| INSTRUCTIONS FOR THE TASK |
Write out, without any change, the lines in the material below that run from the line with "With r²SCAN+rVV10, we" through the line with "Calculations on the product", both included.
*** Opening INPUT DATA ***
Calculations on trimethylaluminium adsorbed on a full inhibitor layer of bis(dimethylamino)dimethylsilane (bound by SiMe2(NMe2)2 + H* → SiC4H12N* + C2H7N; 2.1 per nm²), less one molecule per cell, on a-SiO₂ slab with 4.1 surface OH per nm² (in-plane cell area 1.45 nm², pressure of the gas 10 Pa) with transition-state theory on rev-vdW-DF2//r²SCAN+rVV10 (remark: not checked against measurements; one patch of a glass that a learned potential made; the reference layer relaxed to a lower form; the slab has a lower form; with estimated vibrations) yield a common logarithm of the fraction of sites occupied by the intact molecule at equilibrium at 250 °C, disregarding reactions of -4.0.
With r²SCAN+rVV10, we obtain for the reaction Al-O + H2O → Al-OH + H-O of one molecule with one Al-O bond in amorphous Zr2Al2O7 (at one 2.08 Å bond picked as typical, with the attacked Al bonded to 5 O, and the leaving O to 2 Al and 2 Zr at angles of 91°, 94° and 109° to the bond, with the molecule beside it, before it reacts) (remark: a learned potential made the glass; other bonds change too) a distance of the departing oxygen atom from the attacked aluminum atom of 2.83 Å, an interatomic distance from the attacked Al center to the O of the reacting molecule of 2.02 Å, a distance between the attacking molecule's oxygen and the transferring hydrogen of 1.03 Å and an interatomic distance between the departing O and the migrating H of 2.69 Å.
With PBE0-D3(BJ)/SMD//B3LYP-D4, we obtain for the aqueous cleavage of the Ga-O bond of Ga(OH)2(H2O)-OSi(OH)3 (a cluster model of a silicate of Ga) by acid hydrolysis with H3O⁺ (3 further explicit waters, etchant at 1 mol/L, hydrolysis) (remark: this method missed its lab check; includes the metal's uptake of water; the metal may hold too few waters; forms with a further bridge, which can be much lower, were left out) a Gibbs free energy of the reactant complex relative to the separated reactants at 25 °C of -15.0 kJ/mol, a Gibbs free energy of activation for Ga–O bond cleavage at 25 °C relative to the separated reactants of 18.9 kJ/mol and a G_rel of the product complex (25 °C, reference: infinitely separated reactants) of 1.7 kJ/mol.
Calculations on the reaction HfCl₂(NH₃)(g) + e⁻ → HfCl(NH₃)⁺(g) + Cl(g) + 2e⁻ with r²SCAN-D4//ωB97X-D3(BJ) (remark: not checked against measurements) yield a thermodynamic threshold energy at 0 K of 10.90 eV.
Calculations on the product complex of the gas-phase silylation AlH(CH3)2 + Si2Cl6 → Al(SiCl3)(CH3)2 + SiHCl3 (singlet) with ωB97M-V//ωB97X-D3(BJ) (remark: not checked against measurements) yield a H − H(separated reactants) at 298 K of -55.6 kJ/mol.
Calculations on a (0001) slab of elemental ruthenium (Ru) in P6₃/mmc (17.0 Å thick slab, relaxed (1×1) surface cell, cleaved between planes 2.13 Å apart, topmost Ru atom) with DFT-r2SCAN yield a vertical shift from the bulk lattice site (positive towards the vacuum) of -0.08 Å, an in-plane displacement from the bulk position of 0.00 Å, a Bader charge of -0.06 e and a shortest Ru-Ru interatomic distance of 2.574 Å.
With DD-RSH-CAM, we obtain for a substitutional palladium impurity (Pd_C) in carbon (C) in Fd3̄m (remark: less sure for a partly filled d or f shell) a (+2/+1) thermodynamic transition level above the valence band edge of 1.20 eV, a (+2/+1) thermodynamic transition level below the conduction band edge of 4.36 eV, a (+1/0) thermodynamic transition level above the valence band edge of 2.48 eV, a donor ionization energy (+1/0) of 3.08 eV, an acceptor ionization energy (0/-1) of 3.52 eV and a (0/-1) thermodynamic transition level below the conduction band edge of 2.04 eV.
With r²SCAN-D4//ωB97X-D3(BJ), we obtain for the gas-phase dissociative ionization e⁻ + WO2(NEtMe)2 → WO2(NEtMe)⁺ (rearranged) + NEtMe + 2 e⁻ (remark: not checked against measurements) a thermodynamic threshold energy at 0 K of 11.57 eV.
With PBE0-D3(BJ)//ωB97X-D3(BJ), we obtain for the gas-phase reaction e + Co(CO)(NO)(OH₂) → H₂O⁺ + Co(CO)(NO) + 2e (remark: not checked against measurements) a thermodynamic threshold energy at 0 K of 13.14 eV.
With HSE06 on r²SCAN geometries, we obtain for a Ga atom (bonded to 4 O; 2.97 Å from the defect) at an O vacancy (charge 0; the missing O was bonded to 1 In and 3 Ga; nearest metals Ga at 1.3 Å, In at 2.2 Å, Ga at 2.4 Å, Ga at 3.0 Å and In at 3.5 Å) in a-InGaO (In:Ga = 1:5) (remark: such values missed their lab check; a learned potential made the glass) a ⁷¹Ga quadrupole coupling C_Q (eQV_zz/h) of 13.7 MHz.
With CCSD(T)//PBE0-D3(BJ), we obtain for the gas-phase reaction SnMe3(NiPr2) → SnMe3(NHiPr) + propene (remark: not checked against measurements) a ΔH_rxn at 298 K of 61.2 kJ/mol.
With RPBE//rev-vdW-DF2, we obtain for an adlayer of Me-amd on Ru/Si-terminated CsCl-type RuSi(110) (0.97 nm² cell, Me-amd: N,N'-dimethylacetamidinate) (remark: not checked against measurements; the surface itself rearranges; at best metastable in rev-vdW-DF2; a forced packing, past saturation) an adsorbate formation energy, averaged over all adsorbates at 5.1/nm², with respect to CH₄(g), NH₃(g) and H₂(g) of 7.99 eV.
*** Closing INPUT DATA ***
*** Opening INPUT DATA ***
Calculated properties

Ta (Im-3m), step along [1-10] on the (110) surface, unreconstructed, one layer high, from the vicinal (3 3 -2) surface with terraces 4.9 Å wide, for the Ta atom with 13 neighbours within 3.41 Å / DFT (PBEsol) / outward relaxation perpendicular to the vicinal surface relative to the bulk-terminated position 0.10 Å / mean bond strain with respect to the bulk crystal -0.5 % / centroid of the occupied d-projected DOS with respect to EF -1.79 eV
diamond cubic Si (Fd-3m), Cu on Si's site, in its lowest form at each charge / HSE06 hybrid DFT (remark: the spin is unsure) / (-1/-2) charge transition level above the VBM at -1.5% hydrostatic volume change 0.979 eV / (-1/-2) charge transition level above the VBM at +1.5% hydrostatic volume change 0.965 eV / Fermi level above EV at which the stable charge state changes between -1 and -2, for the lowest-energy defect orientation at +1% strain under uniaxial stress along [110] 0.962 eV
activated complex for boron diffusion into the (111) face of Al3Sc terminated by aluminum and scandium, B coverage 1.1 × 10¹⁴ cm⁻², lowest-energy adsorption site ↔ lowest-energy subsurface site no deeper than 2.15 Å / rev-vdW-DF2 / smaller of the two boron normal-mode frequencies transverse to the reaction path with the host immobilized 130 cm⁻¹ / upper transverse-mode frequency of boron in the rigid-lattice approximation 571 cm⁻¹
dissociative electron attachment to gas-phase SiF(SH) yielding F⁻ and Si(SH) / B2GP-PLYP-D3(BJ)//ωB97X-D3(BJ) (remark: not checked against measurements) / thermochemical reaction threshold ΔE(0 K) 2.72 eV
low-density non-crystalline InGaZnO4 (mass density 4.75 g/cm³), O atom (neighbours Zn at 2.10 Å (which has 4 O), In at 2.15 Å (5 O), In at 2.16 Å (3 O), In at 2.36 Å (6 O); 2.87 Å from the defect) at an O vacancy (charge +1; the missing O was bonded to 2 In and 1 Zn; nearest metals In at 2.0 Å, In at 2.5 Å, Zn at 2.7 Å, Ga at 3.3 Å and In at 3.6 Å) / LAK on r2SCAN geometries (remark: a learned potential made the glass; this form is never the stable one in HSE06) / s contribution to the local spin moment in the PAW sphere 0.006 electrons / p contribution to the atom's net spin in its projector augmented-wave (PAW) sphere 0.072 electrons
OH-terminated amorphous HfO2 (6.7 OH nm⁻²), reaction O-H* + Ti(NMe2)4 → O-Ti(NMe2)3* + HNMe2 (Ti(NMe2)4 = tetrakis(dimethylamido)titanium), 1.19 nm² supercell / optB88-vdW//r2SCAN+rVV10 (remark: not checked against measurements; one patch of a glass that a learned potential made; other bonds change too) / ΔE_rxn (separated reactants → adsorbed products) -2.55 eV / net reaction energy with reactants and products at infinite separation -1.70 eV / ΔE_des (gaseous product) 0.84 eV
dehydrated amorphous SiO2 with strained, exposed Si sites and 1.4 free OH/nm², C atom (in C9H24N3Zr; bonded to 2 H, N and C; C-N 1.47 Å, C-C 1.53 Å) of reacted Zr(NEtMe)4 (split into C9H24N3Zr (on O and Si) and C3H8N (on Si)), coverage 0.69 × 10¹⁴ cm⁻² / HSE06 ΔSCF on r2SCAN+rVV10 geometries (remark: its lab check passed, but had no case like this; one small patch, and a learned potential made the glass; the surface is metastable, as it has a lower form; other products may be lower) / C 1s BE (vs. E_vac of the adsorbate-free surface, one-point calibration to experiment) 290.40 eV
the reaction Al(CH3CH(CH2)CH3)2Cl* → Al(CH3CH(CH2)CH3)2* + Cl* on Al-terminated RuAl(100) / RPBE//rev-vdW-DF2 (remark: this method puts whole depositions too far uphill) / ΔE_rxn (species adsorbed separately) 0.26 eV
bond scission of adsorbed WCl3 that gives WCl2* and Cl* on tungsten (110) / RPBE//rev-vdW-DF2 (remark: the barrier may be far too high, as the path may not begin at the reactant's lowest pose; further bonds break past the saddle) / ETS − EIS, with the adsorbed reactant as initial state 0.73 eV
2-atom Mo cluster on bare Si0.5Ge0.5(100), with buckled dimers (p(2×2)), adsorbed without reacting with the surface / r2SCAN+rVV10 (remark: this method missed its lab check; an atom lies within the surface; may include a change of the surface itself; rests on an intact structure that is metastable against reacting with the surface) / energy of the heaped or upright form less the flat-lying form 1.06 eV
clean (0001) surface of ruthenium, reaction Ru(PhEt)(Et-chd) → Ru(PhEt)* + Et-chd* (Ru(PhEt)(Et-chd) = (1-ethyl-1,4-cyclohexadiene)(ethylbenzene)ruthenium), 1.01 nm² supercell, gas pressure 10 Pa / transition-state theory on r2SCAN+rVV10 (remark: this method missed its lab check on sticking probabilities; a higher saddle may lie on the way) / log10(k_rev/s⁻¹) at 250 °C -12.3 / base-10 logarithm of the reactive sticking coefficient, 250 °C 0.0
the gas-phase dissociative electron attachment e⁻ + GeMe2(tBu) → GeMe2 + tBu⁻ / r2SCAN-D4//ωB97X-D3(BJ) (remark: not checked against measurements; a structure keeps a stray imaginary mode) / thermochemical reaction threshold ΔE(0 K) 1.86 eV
*** Closing INPUT DATA ***
| SOLUTION TO THE EXERCISE |
With r²SCAN+rVV10, we obtain for the reaction Al-O + H2O → Al-OH + H-O of one molecule with one Al-O bond in amorphous Zr2Al2O7 (at one 2.08 Å bond picked as typical, with the attacked Al bonded to 5 O, and the leaving O to 2 Al and 2 Zr at angles of 91°, 94° and 109° to the bond, with the molecule beside it, before it reacts) (remark: a learned potential made the glass; other bonds change too) a distance of the departing oxygen atom from the attacked aluminum atom of 2.83 Å, an interatomic distance from the attacked Al center to the O of the reacting molecule of 2.02 Å, a distance between the attacking molecule's oxygen and the transferring hydrogen of 1.03 Å and an interatomic distance between the departing O and the migrating H of 2.69 Å.
With PBE0-D3(BJ)/SMD//B3LYP-D4, we obtain for the aqueous cleavage of the Ga-O bond of Ga(OH)2(H2O)-OSi(OH)3 (a cluster model of a silicate of Ga) by acid hydrolysis with H3O⁺ (3 further explicit waters, etchant at 1 mol/L, hydrolysis) (remark: this method missed its lab check; includes the metal's uptake of water; the metal may hold too few waters; forms with a further bridge, which can be much lower, were left out) a Gibbs free energy of the reactant complex relative to the separated reactants at 25 °C of -15.0 kJ/mol, a Gibbs free energy of activation for Ga–O bond cleavage at 25 °C relative to the separated reactants of 18.9 kJ/mol and a G_rel of the product complex (25 °C, reference: infinitely separated reactants) of 1.7 kJ/mol.
Calculations on the reaction HfCl₂(NH₃)(g) + e⁻ → HfCl(NH₃)⁺(g) + Cl(g) + 2e⁻ with r²SCAN-D4//ωB97X-D3(BJ) (remark: not checked against measurements) yield a thermodynamic threshold energy at 0 K of 10.90 eV.
Calculations on the product complex of the gas-phase silylation AlH(CH3)2 + Si2Cl6 → Al(SiCl3)(CH3)2 + SiHCl3 (singlet) with ωB97M-V//ωB97X-D3(BJ) (remark: not checked against measurements) yield a H − H(separated reactants) at 298 K of -55.6 kJ/mol.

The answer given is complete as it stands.